Every entry must be duplicated precisely as written.

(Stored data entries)
--- START ---
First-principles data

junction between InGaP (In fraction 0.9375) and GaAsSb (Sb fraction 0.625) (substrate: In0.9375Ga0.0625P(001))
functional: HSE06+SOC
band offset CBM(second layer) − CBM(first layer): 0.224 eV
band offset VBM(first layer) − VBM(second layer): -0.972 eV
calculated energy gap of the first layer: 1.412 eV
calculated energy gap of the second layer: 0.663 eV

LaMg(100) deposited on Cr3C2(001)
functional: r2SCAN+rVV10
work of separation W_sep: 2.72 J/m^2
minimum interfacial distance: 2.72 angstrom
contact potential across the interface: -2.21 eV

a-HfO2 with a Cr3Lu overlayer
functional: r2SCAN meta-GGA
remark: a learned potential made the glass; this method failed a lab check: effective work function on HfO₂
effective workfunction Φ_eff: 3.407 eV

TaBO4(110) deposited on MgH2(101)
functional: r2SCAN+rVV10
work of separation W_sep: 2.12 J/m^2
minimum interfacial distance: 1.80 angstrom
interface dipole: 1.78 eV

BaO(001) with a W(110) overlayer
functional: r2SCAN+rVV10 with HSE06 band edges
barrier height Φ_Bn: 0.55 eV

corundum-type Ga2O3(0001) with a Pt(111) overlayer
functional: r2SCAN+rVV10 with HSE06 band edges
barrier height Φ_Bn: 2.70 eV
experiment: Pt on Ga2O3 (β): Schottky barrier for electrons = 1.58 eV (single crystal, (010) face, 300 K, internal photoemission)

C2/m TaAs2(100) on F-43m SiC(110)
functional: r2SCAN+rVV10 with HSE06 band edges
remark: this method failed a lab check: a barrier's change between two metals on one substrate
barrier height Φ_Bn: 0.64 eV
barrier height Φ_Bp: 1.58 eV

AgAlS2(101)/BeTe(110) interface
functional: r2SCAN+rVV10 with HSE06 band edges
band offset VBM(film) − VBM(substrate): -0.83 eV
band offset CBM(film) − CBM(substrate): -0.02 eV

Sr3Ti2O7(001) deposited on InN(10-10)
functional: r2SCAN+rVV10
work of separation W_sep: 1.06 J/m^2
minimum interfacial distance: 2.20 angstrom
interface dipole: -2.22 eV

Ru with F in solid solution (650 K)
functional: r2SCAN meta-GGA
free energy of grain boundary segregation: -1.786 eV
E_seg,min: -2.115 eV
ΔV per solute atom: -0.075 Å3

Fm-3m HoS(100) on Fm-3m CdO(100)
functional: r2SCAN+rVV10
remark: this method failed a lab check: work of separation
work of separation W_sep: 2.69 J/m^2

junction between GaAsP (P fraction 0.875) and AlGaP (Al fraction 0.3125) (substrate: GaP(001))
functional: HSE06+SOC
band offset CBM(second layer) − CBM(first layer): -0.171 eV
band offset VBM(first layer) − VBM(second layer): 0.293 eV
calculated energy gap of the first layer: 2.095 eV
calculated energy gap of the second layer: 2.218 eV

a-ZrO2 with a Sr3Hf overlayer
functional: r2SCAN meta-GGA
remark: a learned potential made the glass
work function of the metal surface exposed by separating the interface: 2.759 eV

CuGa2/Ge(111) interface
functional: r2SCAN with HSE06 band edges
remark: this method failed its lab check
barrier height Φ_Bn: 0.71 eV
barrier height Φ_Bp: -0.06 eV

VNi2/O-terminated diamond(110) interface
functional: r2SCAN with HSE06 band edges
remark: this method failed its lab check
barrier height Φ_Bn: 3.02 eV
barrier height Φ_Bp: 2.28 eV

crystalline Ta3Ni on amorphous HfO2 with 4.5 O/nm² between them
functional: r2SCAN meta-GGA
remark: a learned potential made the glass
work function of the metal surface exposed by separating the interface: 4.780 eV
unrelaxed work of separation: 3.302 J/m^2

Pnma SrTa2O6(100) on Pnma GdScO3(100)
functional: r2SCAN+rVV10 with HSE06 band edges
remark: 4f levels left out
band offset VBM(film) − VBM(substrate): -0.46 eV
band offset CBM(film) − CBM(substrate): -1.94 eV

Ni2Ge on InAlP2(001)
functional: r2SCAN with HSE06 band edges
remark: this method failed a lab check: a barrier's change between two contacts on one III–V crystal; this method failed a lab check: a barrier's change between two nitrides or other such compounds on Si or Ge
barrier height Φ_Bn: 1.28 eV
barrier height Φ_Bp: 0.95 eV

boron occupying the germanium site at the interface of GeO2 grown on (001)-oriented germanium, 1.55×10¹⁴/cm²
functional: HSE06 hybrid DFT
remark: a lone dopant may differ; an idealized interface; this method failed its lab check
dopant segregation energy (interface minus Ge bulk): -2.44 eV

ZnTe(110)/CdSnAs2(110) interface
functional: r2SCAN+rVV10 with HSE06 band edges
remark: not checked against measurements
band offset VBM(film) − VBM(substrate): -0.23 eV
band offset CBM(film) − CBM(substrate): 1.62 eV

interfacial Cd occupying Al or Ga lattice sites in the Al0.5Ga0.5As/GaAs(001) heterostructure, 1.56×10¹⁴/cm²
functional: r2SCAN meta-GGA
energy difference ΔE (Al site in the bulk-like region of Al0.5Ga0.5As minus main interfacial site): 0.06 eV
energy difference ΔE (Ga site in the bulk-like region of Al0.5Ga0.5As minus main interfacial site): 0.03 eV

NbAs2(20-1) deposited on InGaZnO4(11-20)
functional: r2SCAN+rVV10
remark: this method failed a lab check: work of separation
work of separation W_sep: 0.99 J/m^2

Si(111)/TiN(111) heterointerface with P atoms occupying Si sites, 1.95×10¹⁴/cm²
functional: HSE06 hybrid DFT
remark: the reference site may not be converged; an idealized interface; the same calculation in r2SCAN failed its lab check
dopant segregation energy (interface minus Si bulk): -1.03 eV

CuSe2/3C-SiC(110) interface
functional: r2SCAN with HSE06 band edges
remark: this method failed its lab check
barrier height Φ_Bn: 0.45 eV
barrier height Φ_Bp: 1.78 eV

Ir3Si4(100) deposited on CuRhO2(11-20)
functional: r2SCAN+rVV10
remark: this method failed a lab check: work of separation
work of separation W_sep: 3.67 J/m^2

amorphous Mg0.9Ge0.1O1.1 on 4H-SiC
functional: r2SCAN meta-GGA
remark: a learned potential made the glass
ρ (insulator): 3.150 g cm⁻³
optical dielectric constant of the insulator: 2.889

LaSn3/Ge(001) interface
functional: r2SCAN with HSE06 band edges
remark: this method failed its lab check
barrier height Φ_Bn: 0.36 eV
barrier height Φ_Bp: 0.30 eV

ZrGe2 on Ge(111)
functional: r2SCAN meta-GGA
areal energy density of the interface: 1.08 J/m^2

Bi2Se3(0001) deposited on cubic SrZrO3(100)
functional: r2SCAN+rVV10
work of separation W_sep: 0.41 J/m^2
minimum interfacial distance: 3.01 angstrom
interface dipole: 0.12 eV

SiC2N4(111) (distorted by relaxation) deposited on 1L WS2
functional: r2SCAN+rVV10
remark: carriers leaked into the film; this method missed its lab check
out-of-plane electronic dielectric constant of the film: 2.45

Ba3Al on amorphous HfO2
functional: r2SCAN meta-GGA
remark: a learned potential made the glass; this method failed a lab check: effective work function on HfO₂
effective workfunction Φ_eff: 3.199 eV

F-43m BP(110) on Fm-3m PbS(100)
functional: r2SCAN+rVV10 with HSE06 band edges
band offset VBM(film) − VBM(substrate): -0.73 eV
--- END ---
COMPLETED TASK.
First-principles data

junction between InGaP (In fraction 0.9375) and GaAsSb (Sb fraction 0.625) (substrate: In0.9375Ga0.0625P(001))
functional: HSE06+SOC
band offset CBM(second layer) − CBM(first layer): 0.224 eV
band offset VBM(first layer) − VBM(second layer): -0.972 eV
calculated energy gap of the first layer: 1.412 eV
calculated energy gap of the second layer: 0.663 eV

LaMg(100) deposited on Cr3C2(001)
functional: r2SCAN+rVV10
work of separation W_sep: 2.72 J/m^2
minimum interfacial distance: 2.72 angstrom
contact potential across the interface: -2.21 eV

a-HfO2 with a Cr3Lu overlayer
functional: r2SCAN meta-GGA
remark: a learned potential made the glass; this method failed a lab check: effective work function on HfO₂
effective workfunction Φ_eff: 3.407 eV

TaBO4(110) deposited on MgH2(101)
functional: r2SCAN+rVV10
work of separation W_sep: 2.12 J/m^2
minimum interfacial distance: 1.80 angstrom
interface dipole: 1.78 eV

BaO(001) with a W(110) overlayer
functional: r2SCAN+rVV10 with HSE06 band edges
barrier height Φ_Bn: 0.55 eV

corundum-type Ga2O3(0001) with a Pt(111) overlayer
functional: r2SCAN+rVV10 with HSE06 band edges
barrier height Φ_Bn: 2.70 eV
experiment: Pt on Ga2O3 (β): Schottky barrier for electrons = 1.58 eV (single crystal, (010) face, 300 K, internal photoemission)

C2/m TaAs2(100) on F-43m SiC(110)
functional: r2SCAN+rVV10 with HSE06 band edges
remark: this method failed a lab check: a barrier's change between two metals on one substrate
barrier height Φ_Bn: 0.64 eV
barrier height Φ_Bp: 1.58 eV

AgAlS2(101)/BeTe(110) interface
functional: r2SCAN+rVV10 with HSE06 band edges
band offset VBM(film) − VBM(substrate): -0.83 eV
band offset CBM(film) − CBM(substrate): -0.02 eV

Sr3Ti2O7(001) deposited on InN(10-10)
functional: r2SCAN+rVV10
work of separation W_sep: 1.06 J/m^2
minimum interfacial distance: 2.20 angstrom
interface dipole: -2.22 eV

Ru with F in solid solution (650 K)
functional: r2SCAN meta-GGA
free energy of grain boundary segregation: -1.786 eV
E_seg,min: -2.115 eV
ΔV per solute atom: -0.075 Å3

Fm-3m HoS(100) on Fm-3m CdO(100)
functional: r2SCAN+rVV10
remark: this method failed a lab check: work of separation
work of separation W_sep: 2.69 J/m^2

junction between GaAsP (P fraction 0.875) and AlGaP (Al fraction 0.3125) (substrate: GaP(001))
functional: HSE06+SOC
band offset CBM(second layer) − CBM(first layer): -0.171 eV
band offset VBM(first layer) − VBM(second layer): 0.293 eV
calculated energy gap of the first layer: 2.095 eV
calculated energy gap of the second layer: 2.218 eV

a-ZrO2 with a Sr3Hf overlayer
functional: r2SCAN meta-GGA
remark: a learned potential made the glass
work function of the metal surface exposed by separating the interface: 2.759 eV

CuGa2/Ge(111) interface
functional: r2SCAN with HSE06 band edges
remark: this method failed its lab check
barrier height Φ_Bn: 0.71 eV
barrier height Φ_Bp: -0.06 eV

VNi2/O-terminated diamond(110) interface
functional: r2SCAN with HSE06 band edges
remark: this method failed its lab check
barrier height Φ_Bn: 3.02 eV
barrier height Φ_Bp: 2.28 eV

crystalline Ta3Ni on amorphous HfO2 with 4.5 O/nm² between them
functional: r2SCAN meta-GGA
remark: a learned potential made the glass
work function of the metal surface exposed by separating the interface: 4.780 eV
unrelaxed work of separation: 3.302 J/m^2

Pnma SrTa2O6(100) on Pnma GdScO3(100)
functional: r2SCAN+rVV10 with HSE06 band edges
remark: 4f levels left out
band offset VBM(film) − VBM(substrate): -0.46 eV
band offset CBM(film) − CBM(substrate): -1.94 eV

Ni2Ge on InAlP2(001)
functional: r2SCAN with HSE06 band edges
remark: this method failed a lab check: a barrier's change between two contacts on one III–V crystal; this method failed a lab check: a barrier's change between two nitrides or other such compounds on Si or Ge
barrier height Φ_Bn: 1.28 eV
barrier height Φ_Bp: 0.95 eV

boron occupying the germanium site at the interface of GeO2 grown on (001)-oriented germanium, 1.55×10¹⁴/cm²
functional: HSE06 hybrid DFT
remark: a lone dopant may differ; an idealized interface; this method failed its lab check
dopant segregation energy (interface minus Ge bulk): -2.44 eV

ZnTe(110)/CdSnAs2(110) interface
functional: r2SCAN+rVV10 with HSE06 band edges
remark: not checked against measurements
band offset VBM(film) − VBM(substrate): -0.23 eV
band offset CBM(film) − CBM(substrate): 1.62 eV

interfacial Cd occupying Al or Ga lattice sites in the Al0.5Ga0.5As/GaAs(001) heterostructure, 1.56×10¹⁴/cm²
functional: r2SCAN meta-GGA
energy difference ΔE (Al site in the bulk-like region of Al0.5Ga0.5As minus main interfacial site): 0.06 eV
energy difference ΔE (Ga site in the bulk-like region of Al0.5Ga0.5As minus main interfacial site): 0.03 eV

NbAs2(20-1) deposited on InGaZnO4(11-20)
functional: r2SCAN+rVV10
remark: this method failed a lab check: work of separation
work of separation W_sep: 0.99 J/m^2

Si(111)/TiN(111) heterointerface with P atoms occupying Si sites, 1.95×10¹⁴/cm²
functional: HSE06 hybrid DFT
remark: the reference site may not be converged; an idealized interface; the same calculation in r2SCAN failed its lab check
dopant segregation energy (interface minus Si bulk): -1.03 eV

CuSe2/3C-SiC(110) interface
functional: r2SCAN with HSE06 band edges
remark: this method failed its lab check
barrier height Φ_Bn: 0.45 eV
barrier height Φ_Bp: 1.78 eV

Ir3Si4(100) deposited on CuRhO2(11-20)
functional: r2SCAN+rVV10
remark: this method failed a lab check: work of separation
work of separation W_sep: 3.67 J/m^2

amorphous Mg0.9Ge0.1O1.1 on 4H-SiC
functional: r2SCAN meta-GGA
remark: a learned potential made the glass
ρ (insulator): 3.150 g cm⁻³
optical dielectric constant of the insulator: 2.889

LaSn3/Ge(001) interface
functional: r2SCAN with HSE06 band edges
remark: this method failed its lab check
barrier height Φ_Bn: 0.36 eV
barrier height Φ_Bp: 0.30 eV

ZrGe2 on Ge(111)
functional: r2SCAN meta-GGA
areal energy density of the interface: 1.08 J/m^2

Bi2Se3(0001) deposited on cubic SrZrO3(100)
functional: r2SCAN+rVV10
work of separation W_sep: 0.41 J/m^2
minimum interfacial distance: 3.01 angstrom
interface dipole: 0.12 eV

SiC2N4(111) (distorted by relaxation) deposited on 1L WS2
functional: r2SCAN+rVV10
remark: carriers leaked into the film; this method missed its lab check
out-of-plane electronic dielectric constant of the film: 2.45

Ba3Al on amorphous HfO2
functional: r2SCAN meta-GGA
remark: a learned potential made the glass; this method failed a lab check: effective work function on HfO₂
effective workfunction Φ_eff: 3.199 eV

F-43m BP(110) on Fm-3m PbS(100)
functional: r2SCAN+rVV10 with HSE06 band edges
band offset VBM(film) − VBM(substrate): -0.73 eV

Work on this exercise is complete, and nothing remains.